A verbatim reproduction of the lines below, from the line containing "Li0.5Ge0.25Si0.75Pb1.75S4 2.20 7.2" through the line containing "ML-HSE06, on the structure from r2SCAN run", both ends included, is the whole required output.

### RECORDS FOR THIS EXERCISE

-=-=-

Compound; Space group; System; Functional; Result
Ca2MgGa3Si3Ni3; C2/m; -; ML-r²SCAN; hydrostatic bulk modulus 88 GPa
NiMnFe4O8; F-43m; at 300 K; ML-r²SCAN+U; median free path (heat carriers) 141 nm
Ba2Fe3O3Se2; Pbam; -; ML-r²SCAN; widest phonon gap 32 cm-1
Sr5Yb3CrCl8F15; P2_1/c; -; ML-r²SCAN; Curie Weiss temperature -9 K
cubic SrS(100)/monoclinic As2Te3(001) interface; -; -; ML-r²SCAN+rVV10; interface dipole -0.75 eV
C6H8NaBF4N4; P-1; -; ML-r²SCAN + SOC; conduction spin splitting 0.0 meV
Co2Mo2Se2O13; P1; -; ML-r²SCAN+U+rVV10; Young's modulus 78 GPa
Ga2Ge2B4Pt7Rh4; Fmmm; -; ML-r²SCAN; states at Fermi level 0.240 per eV per atom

Task: estimate the ML model of the study of a defect (r2SCAN, against HSE06's band edges) result for the point defect Hᵢ in silicon carbide (SiC) in F-43m, cubic (remark: further charges may be stable).
Answer: energy of formation of the defect with the Fermi energy at the gap centre, in the growth limit that favours it 2.4 eV

Task: estimate the ML-HSE06, on the structure from r2SCAN+U result for nickel metaphosphate (NiP₂O₆) in C2/c, monoclinic.
Answer: HSE06 electronic dielectric constant 2.7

Machine-learning estimates for real and hypothetical materials

Calculations on a crystalline Al3Ga/amorphous HfO2 gate stack with ML-r2SCAN (remark: a learned potential made the glass) yield a rigid work of separation of 2.0 J m-2. With ML-r2SCAN, we obtain for a crystalline Ti3AlN4/amorphous Al2O3 gate stack (remark: a learned potential made the glass) a rigid work of separation of 1.4 J m-2. Calculations on FeZr on amorphous ZrO2 with ML-r2SCAN (remark: a learned potential made the glass) yield a rigid work of separation of 3.7 J m-2. Calculations on an OsRu/amorphous HfSiO4 gate stack with ML-r2SCAN (remark: a learned potential made the glass) yield a rigid work of separation of 1.1 J m-2. With ML-r2SCAN, we obtain for a PtY/amorphous ZrO2 gate stack, with 2 O/nm² at the interface (remark: a learned potential made the glass) a rigid work of separation of 3.7 J m-2. With ML-r2SCAN, we obtain for a Co3W/amorphous ZrO2 gate stack (remark: a learned potential made the glass) a rigid work of separation of 2.4 J m-2. With ML-r2SCAN, we obtain for a Ni3Rh/amorphous ZrO2 gate stack (remark: a learned potential made the glass) a rigid work of separation of 1.9 J m-2. With ML-r2SCAN, we obtain for an Au3Sn/amorphous SiO2 gate stack (remark: a learned potential made the glass) a rigid work of separation of 0.1 J m-2.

Estimates, from a fitted model

ML-estimated forbidden gap [eV]
YbPr<sub>0.75</sub>Sm<sub>0.25</sub>O<sub>3</sub>: 3.9
EuIn<sub>2</sub>Ge<sub>4</sub>Rh<sub>4</sub>: 0.42
In4SiSb2Te: 0.52
Be1.9Zn0.1SiO4: 8.1
Sr<sub>3</sub>Sc<sub>2</sub>Fe<sub>2</sub>P<sub>2</sub>O<sub>5</sub>: 0.67
NaLu(ClO3)4: 7.2
Se<sub>0.96</sub>S<sub>0.04</sub>O<sub>2</sub>: 4.3
Zn<sub>2</sub>PO<sub>3</sub>: 4.2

Ni (001)/ZnTiO3 (0001)
functional: ML-r2SCAN+rVV10
remark: this method failed a lab check
work of separation (WoS): 1.5 J m⁻²

Os(0001) on MgWO4(−111) (wolframite structure)
functional: ML-r2SCAN+rVV10 with HSE06 band edges
Ec − EF at the interface: 1.1 eV

ZnInAsSe (R3m), P on Se's site
functional: an ML model of the study of a defect (r2SCAN+rVV10, against HSE06's band edges)
remark: further charges may be stable
defect formation enthalpy at mid-gap EF under the growth conditions most favourable to the defect: 0.1 eV

Ca(OH)F (P-6m2)
functional: ML-r2SCAN
clamped-ion dielectric permittivity ε(∞): 2.3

crystal  symmetry  case  theory  remark  result
CrV3N4  Ibam, No. 72  -  ML-PBEsol  -  G 229 GPa
Al3Co3Ag6Se4S8  I-4, No. 82  -  ML-r2SCAN  -  hole effective mass mh* 1.79 m_0
Sc2(SeO4)3  R-3, No. 148  -  ML-r2SCAN  -  direction-averaged coefficient of linear thermal expansion (CLTE) at 300 K 7.7 ppm/°C
monolayer InSe on Sb(0001)  -  -  ML-r2SCAN+rVV10  -  unrelaxed separation energy per unit area 0.23 J/m^2
Mg3Al3N5  P-1, No. 2  at T = 300 K  ML-r2SCAN  -  isotopically pure lattice thermal conductivity 10.6 W/m-K
TaMoReS6 (101)  P1, No. 1  -  ML-r2SCAN+rVV10  -  surface energy 0.83 J/m^2
Mn2VO3(PO4)  Cm, No. 8  -  ML-r2SCAN+U  without LO-TO splitting  highest phonon wavenumber at q = 0 (without LO–TO splitting) 1052 1/cm
RaSr2MgSi2O8  P-3m1, No. 164  -  ML-DD-r2SCANH  -  estimated band gap 8.34 eV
Values estimated by a neural network for materials that may not exist (not calculations)

Sc(0001) on MoO2(100) (tugarinovite structure) by ML-r2SCAN+rVV10 (remark: this method failed a lab check) → contact angle 3 deg
La(111) on LiCl(001) (rock salt structure) by ML-r2SCAN+rVV10 (remark: this method failed a lab check) → contact angle 122 deg
Al(001) on a ZnTiO₃(0001) (ilmenite structure) substrate by ML-r2SCAN+rVV10 (remark: this method failed a lab check) → contact angle 86 deg
NiAl(110) on an YVO₄(110) (zircon structure) substrate by ML-r2SCAN+rVV10 (remark: this method failed a lab check) → contact angle 129 deg
Hf(0001) on VC(001) (rock salt structure) by ML-r2SCAN+rVV10 (remark: this method failed a lab check) → contact angle 30 deg
TiN(001) on ZnWO4(010) (wolframite structure) by ML-r2SCAN+rVV10 (remark: this method failed a lab check) → contact angle 115 deg
Ca(001) on an OsO₂(110) (rutile structure) substrate by ML-r2SCAN+rVV10 (remark: this method failed a lab check) → contact angle 0 deg
Ru(0001) on Re-ended ReB2(0001) (rhenium diboride structure) by ML-r2SCAN+rVV10 (remark: this method failed a lab check) → contact angle 42 deg
CoAl(110) on a N-terminated MoN(112̄0) (δ-MoN structure) substrate by ML-r2SCAN+rVV10 (remark: this method failed a lab check) → contact angle 97 deg
Pd(111) on a Ca-terminated CaSnO₃(010) (orthorhombic perovskite structure) substrate by ML-r2SCAN+rVV10 (remark: this method failed a lab check) → contact angle 112 deg
In(101) on a Nb-terminated Nb₂AlC(0001) (211 MAX structure) substrate by ML-r2SCAN+rVV10 (remark: this method failed a lab check) → contact angle 0 deg
CuPd(110) on an Al₂O₃(112̄0) (corundum structure) substrate by ML-r2SCAN+rVV10 (remark: this method failed a lab check) → contact angle 110 deg
NiAl(110) on a CaWO₄(001) (scheelite structure) substrate by ML-r2SCAN+rVV10 (remark: this method failed a lab check) → contact angle 137 deg
Mg(0001) on B2O3(01−11) (trigonal boria structure) by ML-r2SCAN+rVV10 (remark: this method failed a lab check) → contact angle 128 deg
Cd(0001) on a Ti₂N(110) (anti-rutile structure) substrate by ML-r2SCAN+rVV10 (remark: this method failed a lab check) → contact angle 0 deg
CuPd(110) on WSi2(101) (molybdenum disilicide structure) by ML-r2SCAN+rVV10 (remark: this method failed a lab check) → contact angle 22 deg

Estimates, from a fitted model

# ML-estimated smallest direct gap [eV]; ML-estimated bandgap [electronvolts]
Ni2Ga2O5 = 3.9 3.61
Sm10O19 = 5.3 4.64
KRb3Sb6TeSe10 = 1.5 1.31
Cs2AgBiBr4.67I1.33 = 2.4 2.18
Cs2AgBiI3Br3 = 2.2 2.05
AgIn0.9Sn0.1O2 [R-3m, no. 166] = 2.9 2.99
Sr2PrVO6 = 4.0 2.91
SrLi9Zn2As3P2 = 1.9 1.73
B3TlSH2 = 3.2 2.98
Rb2HoZn8As6P = 1.0 0.84
Ta0.5Hf0.5N0.6O1.4 = 2.9 2.40
CuTiO2 = 2.0 1.80
NbK3Se4 [P-43m, no. 215] = 2.6 2.52
AsCl5 = 3.2 3.05
SF12O4Se2Br4 = 3.8 3.14
Cs2PtF4 = 4.1 3.00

Values estimated by a neural network for real and hypothetical materials (not calculations)

In<sub>29.9</sub>Si<sub>5.2</sub>Zn<sub>4.8</sub>O<sub>60.1</sub> glass
functional: ML-r²SCAN
remark: a learned potential made the glass
static dielectric constant: 14.3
Neural-network predictions for real and hypothetical materials

compound, symmetry, case, functional, result
ScGe2TaO8, No. 119, at 300 K, ML-r²SCAN, isotopically pure lattice thermal conductivity 11.0 W/(m K)
InZr4Se8(0001) surface, No. 166, -, ML-r²SCAN, work function 4.17 eV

Formula, Symmetry, Theory, Estimated band gap [eV]
Ta3Ga3TeSe10, P21/m, ML-hybrid DFT (HSE06), 0.10
CaO18Pt3Sr2Ti6, R3, ML-PBE0, 3.14
Sr2SnGeO4, P2/m, ML-hybrid DFT (HSE06), 1.50
yttrium phosphide (YP), P3m1, ML-hybrid DFT (HSE06), 0.04
potassium chromium fluoride (K2CrF6), Fm-3m, ML-hybrid DFT (HSE06), 3.21
Zr2ON2, C2/c, ML-hybrid DFT (HSE06), 2.82
K4La4Ag4Br5Cl15, P3, ML-HSEsol, 4.49
yttrium beryllium oxide (Y2BeO4), Pnma, ML-hybrid DFT (HSE06), 5.77
Sr6P3HBr2, P-3m1, ML-hybrid DFT (HSE06), 2.36
gadolinium aluminum chloride (GdAl3Cl12), P3112, ML-hybrid DFT (HSE06), 5.35
nickel gold zinc telluride (Ni7AuZn6Te), P4mm, ML-hybrid DFT (HSE06), 0.00
Al2Na4Nb4O25Ti5, P1, ML-HSEsol, 4.04
BBe2F2O3Rb, R32, ML-GW (G0W0@r²SCAN), 10.12
Cr2Ir2SnS, I-42d, ML-hybrid DFT (HSE06), 0.00
magnesium cobalt rhodium sulfide (Mg8Co3RhS12), P1, ML-HSEsol, 1.95
TlNiNpSe3, Cmcm, ML-hybrid DFT (HSE06), 0.13
Ga3P3Ra8Sc4Se6, P2/m, ML-hybrid DFT (HSE06), 0.00
Ag2BaGeS3Se, P-1, ML-G0W0 with spin-orbit coupling, 1.84
Be4MgSe2Te3, P3m1, ML-hybrid DFT (HSE06), 2.56
potassium sodium indium oxide (K2Na3InO4), Pmm2, ML-hybrid DFT (HSE06), 3.36
lithium magnesium copper hydride (Li6Mg6CuH19), P-1, ML-hybrid DFT (HSE06), 3.68
CLa14O7Sb8, P4bm, ML-hybrid DFT (HSE06), 0.06
In2Ga3O6N, P3m1, ML-hybrid DFT (HSE06), 2.47
CuCd2LaSe4, I-4, ML-hybrid DFT (HSE06), 1.61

Output of a DFT surrogate for real and hypothetical materials (not first-principles results).

Si$_{17}$H$_{15}$N$_3$OS (space group P$\bar{1}$, no. 2) by ML-DFT (r2SCAN) => electronic band gap at the r2SCAN level without SOC 2.1 eV
Ba$_4$SiP$_4$ (space group P$\bar{4}$3n, no. 218) by ML-DFT (r2SCAN) => electronic band gap at the r2SCAN level without SOC 1.2 eV
C$_{32}$H$_{34}$Gd$_4$O$_6$ (space group P$\bar{1}$, no. 2) by ML-DFT (r2SCAN) => electronic band gap at the r2SCAN level without SOC 2.7 eV
C$_6$H$_{10}$N$_3$O$_6$AsMg (space group P$\bar{1}$, no. 2) by ML-DFT (r2SCAN) => electronic band gap at the r2SCAN level without SOC 4.1 eV
FeCr$_4$Ba$_{11}$N$_{15}$ (space group P$\bar{1}$, no. 2) by ML-DFT (r2SCAN) => electronic band gap at the r2SCAN level without SOC 0.4 eV
RaTeO4 (space group P21/c) by ML-DFT (r2SCAN) => electronic band gap at the r2SCAN level without SOC 3.0 eV
Hg$_8$H$_6$N$_2$Cl (space group I$\bar{4}$3m, no. 217) by ML-DFT (r2SCAN) => electronic band gap at the r2SCAN level without SOC 0.4 eV
TaYBa$_2$O$_6$ (space group P2$_1$/c, no. 14) by ML-DFT (r2SCAN) => electronic band gap at the r2SCAN level without SOC 4.1 eV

A fitted model's guesses for known or invented materials.

When tetragonal BaYIn (P4/nmm, tetragonal) is calculated with ML-r²SCAN, the average linear thermal expansion coefficient at 300 K is 13 10⁻⁶/K.
We ran ML-r2SCAN+rVV10, quasi-harmonic to first order on cubic RaLa2O4 (Fd-3m, cubic) and found that its αV/3 at 300 K (r2SCAN) is 6 10⁻⁶/K.
We ran ML-r²SCAN on V2InCu5O10 (I4/m) and found that its average linear thermal expansion coefficient at 300 K is 8 10⁻⁶/K.
We ran ML-r²SCAN on orthorhombic hafnium monosilicide (Pnma, orthorhombic) and found that its average linear thermal expansion coefficient at 300 K is 7 10⁻⁶/K.
We ran ML-r2SCAN, quasi-harmonic to first order on hexagonal MoMg3 (P6_3/mmc, hexagonal) and found that its αV/3 at 300 K (r2SCAN) is 14 10⁻⁶/K.
When Sc4SnGe7N12 (I213) is calculated with ML-r2SCAN, quasi-harmonic to first order, the αV/3 at 300 K (r2SCAN) is 6 10⁻⁶/K.
We ran ML-r2SCAN, quasi-harmonic to first order on monoclinic La2ScAlO6 (P2_1/c, monoclinic) and found that its αV/3 at 300 K (r2SCAN) is 8 10⁻⁶/K.
When Be2GeS4 (Pmn21) is calculated with ML-r2SCAN+rVV10, quasi-harmonic to first order, the αV/3 at 300 K (r2SCAN) is 8 10⁻⁶/K.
Estimates, from a fitted model

Columns: ML-estimated band gap [electron-volts]; ML-estimated high-frequency permittivity
Ba6Mg5Sn2W3O24 3.55 3.88
V4CdO11 1.96 4.65
K0.8Ag0.2BaB5O9 3.34 2.58
Dy0.02Ho1.98CuO4 1.70 5.7
SbBr2.91Cl0.09 3.03 5.1
Y1.96Nd0.04Si2O7 7.08 3.06
KNdPd0.8Sr0.2O3 1.72 4.56
Cd0.926Al0.0634Ga0.0026Te1.008 1.60 7.2
Li0.5Ge0.25Si0.75Pb1.75S4 2.20 7.2
La5As2Cl3O9 (space group Pbcm) 4.37 3.94
Al6Gd4O19Sr4 5.97 3.87
K2MgTe2 3.17 3.98
Hg2GeS4 2.18 6.8
Na2WS4 2.44 4.39
CsZr0.66W1.34O6 3.55 3.83
EuCu2SnSe3.8S0.2 1.55 8.8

tetragonal Ba6Hf3P4S6 in P4mm by ML-DFT (r2SCAN) -> elastic constant (C66) 39.9 GPa
tetragonal Y4CoZn3 in P4/mmm by ML-DFT (r2SCAN) -> elastic constant (C66) 47.5 GPa
tetragonal Cs2AlF5 in P4/mmm by ML-DFT (r2SCAN) -> elastic constant (C66) 8.6 GPa
tetragonal MnGaScSe4 in I-4 by ML-r2SCAN+rVV10 -> elastic constant (C66) 15.3 GPa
Formula & Space group & Functional & Birefringence \\
\hline
Cu1 La2 S1 Sb1 Se4 & Pnma & ML-r²SCAN, of the electrons alone, at long wavelengths & 0.304 \\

A fitted model's guesses for possibly hypothetical materials:

We ran ML-DFT-r2SCAN on Sc4Bi2O9 (P1) and found that its static dielectric constant κ is 22.1.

Properties predicted by machine learning for real and hypothetical materials (not calculations)

ML-r2SCAN meta-GGA run on Cs3AsO4 [P6_3, hexagonal] finished: electronic permittivity by r2SCAN = 2.72
ML-r2SCAN and r2SCAN+rVV10 run on Nb3H26C18N2Cl17 [P-1, triclinic] finished: electronic permittivity = 3.10
ML-HSE06, on the structure from r2SCAN run on MgTiO3 [R3c, rhombohedral] finished: electronic permittivity = 4.38
ML-r2SCAN and r2SCAN+rVV10 run on Ga2BAsTe3 [Cm, monoclinic] finished: electronic permittivity = 10.9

Crystal; Space group; Method; Estimated least direct gap with spin-orbit coupling [eV]
Li2SrTiSe4; I-42m; ML-HSE06 hybrid DFT; 2.43
TlSbI4; C2/m; ML-HSE06 hybrid DFT; 1.78
Ca3La2N4; C2/m; ML-HSE06 hybrid DFT; 0.73
Mg2In2Te5; P-3m1; ML-HSE06 hybrid DFT; 0.82
Mg2AuBiO6; P21/c; ML-HSE06 hybrid DFT; 2.60
Ag2CdSnSe3S; Cm; ML-GW (G0W0 from r2SCAN); 0.78
Ca2AgInTe5; Cmc21; ML-r2SCAN+rVV10; 0.66
Ir3VTe4; P-43m; ML-r2SCAN+rVV10; 0.47
CaLa2Nb2Tl2O10; C2; ML-HSE06 hybrid DFT; 3.75
La2Si2Te3S2; R-3m; ML-r2SCAN+rVV10; 1.09
RbAsSe2; C2/c; ML-r2SCAN+rVV10; 1.74
BV7O19; P6322; ML-HSE06 hybrid DFT; 2.93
{"compound": "Zn7P10", "space_group": "#43", "system": "phosphorus-site sulfur, in the growth that favours it most", "method": "ML-r2SCAN with HSE06 band edges", "remark": "further charges may be stable", "formation energy ΔEf with the Fermi level at the center of the bandgap [eV]": 0.41}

Task: estimate the ML-r2SCAN meta-GGA result for a neutral O-site vacancy in Tm3InO6 (Pnma, orthorhombic) (O-rich).
Answer: formation energy 4.89 eV

Q: What does ML-r2SCAN meta-GGA give for a neutral O-site vacancy in Ra3NiNb2O9 (P-3m1, trigonal) (O-rich)?
A: The formation energy is 5.98 eV.

Q: What does ML-r2SCAN meta-GGA give for a neutral Co-site vacancy in LaFe2Co11 (P4/mbm, tetragonal) (Co-rich)?
A: The formation energy is 1.29 eV.

Q: What does ML-r2SCAN meta-GGA give for a neutral Si-site vacancy in fresnoite (Ba2TiSi2O8) (Si-rich)?
A: The formation energy is 12.39 eV.

Task: estimate the ML-r2SCAN meta-GGA result for a neutral Ir-site vacancy in Ir3Al2 (P-3m1, trigonal) (Ir-rich).
Answer: formation energy 1.54 eV

Task: estimate the ML-r2SCAN meta-GGA result for a neutral C vacancy in TaC (Fm-3m) (C-rich).
Answer: formation energy 0.57 eV

Q: What does ML-r2SCAN meta-GGA give for a neutral O-site vacancy in La3Mo2O6 (I4/mmm, tetragonal) (O-rich)?
A: The formation energy is 5.62 eV.

Task: estimate the ML-r2SCAN+U result for a neutral Cr-site vacancy in Na3CrO4 (Pnma, orthorhombic) (Cr-rich).
Answer: formation energy 7.69 eV

Task: estimate the ML-r2SCAN+rVV10 result for a neutral S-site vacancy in Sr2NbS6 (C2/m, monoclinic) (S-rich).
Answer: formation energy 0.13 eV

Q: What does ML-r2SCAN meta-GGA give for a neutral Fe-site vacancy in FeCoIr2 (P4/mmm, tetragonal) (Fe-rich)?
A: The formation energy is 2.22 eV.

Task: estimate the ML-r2SCAN+rVV10 result for a neutral Te-site vacancy in CdGaInTe (R3m, rhombohedral) (Te-rich).
Answer: formation energy 2.12 eV

Task: estimate the ML-r2SCAN meta-GGA result for a neutral Sr-site vacancy in Sr4Co3Cd (Pmm2, orthorhombic) (Sr-rich).
Answer: formation energy 1.44 eV

Task: estimate the ML-r2SCAN meta-GGA result for a neutral O vacancy in Y2Zr3O9 (Pnma) (O-rich).
Answer: formation energy 6.11 eV

Q: What does ML-r2SCAN meta-GGA give for a neutral Se-site vacancy in Mn9Cu10RhSe2S25 (P4/mmm, tetragonal) (Se-rich)?
A: The formation energy is 1.39 eV.

Task: estimate the ML-r2SCAN meta-GGA result for a neutral Mo-site vacancy in W4Mo3Cr (P4/mmm, tetragonal) (Mo-rich).
Answer: formation energy 3.28 eV

Task: estimate the ML-r2SCAN meta-GGA result for a neutral Ga-site vacancy in Gd3GaSi (Cmmm, orthorhombic) (Ga-rich).
Answer: formation energy 2.18 eV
Estimates, from a fitted model

Worth remembering: KYSe2 has an ML-estimated band gap of 3.10 eV.

Ru0.89V0.11 (space group P63/mmc) (room temperature) — ML-estimated Debye temperature θ_D: 550 K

tetragonal BN₅Zr₄ in I4/m, (210) surface plane by ML-RPBE -> adsorption energy of O by RPBE -1.4 eV
tetragonal AlAu₄Ba₂Ge₃ in P4̄m2 by ML-r2SCAN -> bulk modulus 75 GPa
hexagonal Cs₂S in P6₃/mmc, (0001) surface plane by ML-r²SCAN+rVV10 -> ionization energy 2.1 eV
orthorhombic CdO₄Zn₃ in Pmn2₁ by ML-r²SCAN+rVV10 -> formation energy -1.5 eV/atom
Al5Ru10ZnB4 in P4/m by ML-r2SCAN -> bulk modulus 249 GPa
Rb2Bi2Ti3O10 in Aea2 by ML-r²SCAN+rVV10 -> predicted band gap 3.0 eV
monoclinic NaO₇P₂Y in P2₁ by ML-G0W0 with spin-orbit coupling -> predicted band gap 8.8 eV
amorphous In₀.₆₆Ta₀.₃₄O₁.₈₄ by ML-r2SCAN (remark: a learned potential made the glass) -> static dielectric constant 18
Pt₃Sn(111) deposited on rutile-structured GeO₂(100) by ML-r²SCAN+rVV10 with HSE06 band edges -> electron barrier -0.1 eV
Sr5Au2O8 in I4/mmm by ML-r2SCAN -> static dielectric constant 13
hexagonal Zr in P6₃/mmc, dilute La impurity by ML-r2SCAN -> heat of solution from its element 0.7 eV
rhombohedral Ba₃O₄Sn in R3m by ML-r2SCAN -> predicted band gap 2.2 eV
tetragonal Se₄SiZn₂ in I4̄, temperature: 300 by ML-r²SCAN+rVV10 -> mean lattice thermal conductivity with one isotope of each element at 300 K by the Boltzmann equation in r2SCAN 8 W/(m K)
amorphous La₀.₅Si₀.₄₂Ta₀.₀₈O₁.₇₉ by ML-HSE06 (remark: a learned potential made the glass) -> predicted gap with tail states 5.6 eV
tetragonal CuGaMg₂Se₄ in I4̄2m, Ga-site Zn by ML-HSE06 (remark: further charges may be stable) -> transition level above valence band (0/-1) 0.3 eV
Pna21 BiInO3(100) on P63/mmc BaNiO3(11-20) by ML-r²SCAN+rVV10 (remark: this method failed a lab check) -> work of separation 1.6 J/m²
amorphous Si43Ge29Al25Sr3 oxide by ML-r2SCAN (remark: a learned potential made the glass) -> static dielectric constant 5.5
monoclinic Ge₂O₅ in P2₁ by ML-QSGW -> predicted band gap 7.3 eV
ZnTe(001) contacted by TiAl₃ by ML-r²SCAN with HSE06 band edges (remark: this method failed a lab check) -> electron barrier 1.1 eV
single-layer SnSe/Pb(110) interface by ML-r²SCAN+rVV10 -> unrelaxed work of separation 0.5 J/m²
triclinic BaH₄Mg in P1 by ML-HSE06 -> predicted band gap 3.5 eV
monoclinic Ba₃Te₄Y in P2/c by ML-r²SCAN+rVV10 -> plasma frequency 2.7 eV
amorphous Fe92Zr5B3 by ML-r2SCAN (remark: a learned potential made the glass) -> formation energy 0.1 eV/atom
Pt₂Ge(101̄1)/Mg₃NF₃(100) interface by ML-r²SCAN+rVV10 with HSE06 band edges (remark: this method failed a lab check) -> electron barrier 2.9 eV
GaAs0.5Sb0.5/Al0.6875Ga0.3125As0.5P0.0625Sb0.4375 on InP(110) by ML-HSE06 with spin–orbit coupling (remark: this method failed a lab check) -> hole barrier from the first layer into the second 0.4 eV
AgCuTh2N2Te2 in P-42c by ML-r2SCAN (remark: without LO-TO splitting) -> highest zone-center phonon frequency 528 cm-1
R-3m NaErS2(10-14) on P63/mmc AgAlSe2(10-10) by ML-r²SCAN+rVV10 with HSE06 band edges (remark: 4f levels left out) -> valence offset (film less substrate) -0.3 eV
Be₂La₂O₅ deposited on Si by ML-r²SCAN with hybrid band edges (remark: a learned potential made the glass; this method failed a lab check) -> electron barrier 2.1 eV
amorphous As87Sc13 oxide by ML-r2SCAN (remark: a learned potential made the glass) -> formation energy -2.0 eV/atom
MgSiAs₂(100)/CaB₂O₄(101) stack by ML-r²SCAN+rVV10 (remark: this method failed a lab check) -> work of separation 0.7 J/m²
monoclinic CuGa₃O₆ in C2/m, (100) surface plane by ML-r2SCAN -> surface energy 0.6 J/m2
monoclinic BiNbO₄ in C2/c, antisite Nb on the Bi sublattice by ML-HSE06 (remark: further charges may be stable) -> transition level above valence band (0/-1) 3.5 eV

ML estimates for materials that may not exist (not calculations).

ZnRb₂SnF₈ (P2/m, #10) by ML-r2SCAN meta-GGA -> electron effective mass m* 0.69 mₑ
TbWB4 (Pbam) by ML-r2SCAN meta-GGA -> ΔEf -0.65 eV/atom
cubic HfB₁₂(100) covered by cubic LaH₂(111) by ML-r²SCAN+rVV10 (remark: this method failed a lab check) -> ideal work of separation (W_sep) 2.70 J m⁻²
Y₂₃SbTe₁₂S₂₄ (Pmm2, #25) by ML-HSEsol -> predicted E_gap 1.47 eV
NaInN (P6₃/mmc, #194) by ML-r2SCAN meta-GGA -> ΔEf -0.10 eV/atom
Y₄B (Cmcm, #63) by ML-r2SCAN meta-GGA -> predicted E_gap 0.00 eV
Rb2YbMgAs2 (P-4m2) by ML-r²SCAN+rVV10 -> mh* 27.4 mₑ
Ir(110) contact to single-layer WSSe (S side down) by ML-r²SCAN+rVV10 with HSE06 band edges (remark: this method failed a lab check) -> electron Schottky barrier 0.78 eV
BeZnSn₂As₄ (I4̄2m, #121) by ML-GW (G0W0@r²SCAN) -> predicted E_gap 0.93 eV
Bi₈Sn₄S₂₁ (P1̄, #2) by ML-HSE06 hybrid DFT -> predicted E_gap 1.59 eV
RaMo₈Se₁₄ (Fm3̄, #202) by ML-r2SCAN meta-GGA -> bulk modulus B 56 GPa
NbON (P2₁/c, #14), pair of N_O and O_N antisite defects, charge: 0 by ML-r2SCAN meta-GGA -> E_f (close antisite pair) 0.65 eV
Co(0001)/Y₂Si₂O₇(111) interface by ML-r²SCAN+rVV10 with HSE06 band edges -> electron Schottky barrier 2.46 eV
Os(0001) on ZnTiO3(10−14) (ilmenite structure) by ML-r²SCAN+rVV10 with HSE06 band edges -> electron Schottky barrier 1.64 eV
YCuMgSe₃ (Pm, #6), zirconium at the yttrium position, at the chemical potential limit most favorable to the defect by ML-r²SCAN+rVV10 with HSE06 band edges (remark: further charges may be stable) -> formation energy for EF in the middle of the band gap 0.89 eV
Ba₂CuScO₄ (P4/mmm, #123), pair of Ba_Cu and Cu_Ba antisite defects, charge: 0 by ML-r2SCAN meta-GGA -> E_f (close antisite pair) 3.91 eV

Compound, Space group, Case, Functional, Result
MnCo10Ga9 intermetallic, No. 87, -, ML-r2SCAN, 450 nm reflectance 44.5 %
Ga2BaSe3S, No. 40, (010) face, ML-r²SCAN+rVV10, mean of the two principal surface stresses (tension positive) 0.09 N/m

-=-=-

### EXERCISE RESULT
Li0.5Ge0.25Si0.75Pb1.75S4 2.20 7.2
La5As2Cl3O9 (space group Pbcm) 4.37 3.94
Al6Gd4O19Sr4 5.97 3.87
K2MgTe2 3.17 3.98
Hg2GeS4 2.18 6.8
Na2WS4 2.44 4.39
CsZr0.66W1.34O6 3.55 3.83
EuCu2SnSe3.8S0.2 1.55 8.8

tetragonal Ba6Hf3P4S6 in P4mm by ML-DFT (r2SCAN) -> elastic constant (C66) 39.9 GPa
tetragonal Y4CoZn3 in P4/mmm by ML-DFT (r2SCAN) -> elastic constant (C66) 47.5 GPa
tetragonal Cs2AlF5 in P4/mmm by ML-DFT (r2SCAN) -> elastic constant (C66) 8.6 GPa
tetragonal MnGaScSe4 in I-4 by ML-r2SCAN+rVV10 -> elastic constant (C66) 15.3 GPa
Formula & Space group & Functional & Birefringence \\
\hline
Cu1 La2 S1 Sb1 Se4 & Pnma & ML-r²SCAN, of the electrons alone, at long wavelengths & 0.304 \\

A fitted model's guesses for possibly hypothetical materials:

We ran ML-DFT-r2SCAN on Sc4Bi2O9 (P1) and found that its static dielectric constant κ is 22.1.

Properties predicted by machine learning for real and hypothetical materials (not calculations)

ML-r2SCAN meta-GGA run on Cs3AsO4 [P6_3, hexagonal] finished: electronic permittivity by r2SCAN = 2.72
ML-r2SCAN and r2SCAN+rVV10 run on Nb3H26C18N2Cl17 [P-1, triclinic] finished: electronic permittivity = 3.10
ML-HSE06, on the structure from r2SCAN run on MgTiO3 [R3c, rhombohedral] finished: electronic permittivity = 4.38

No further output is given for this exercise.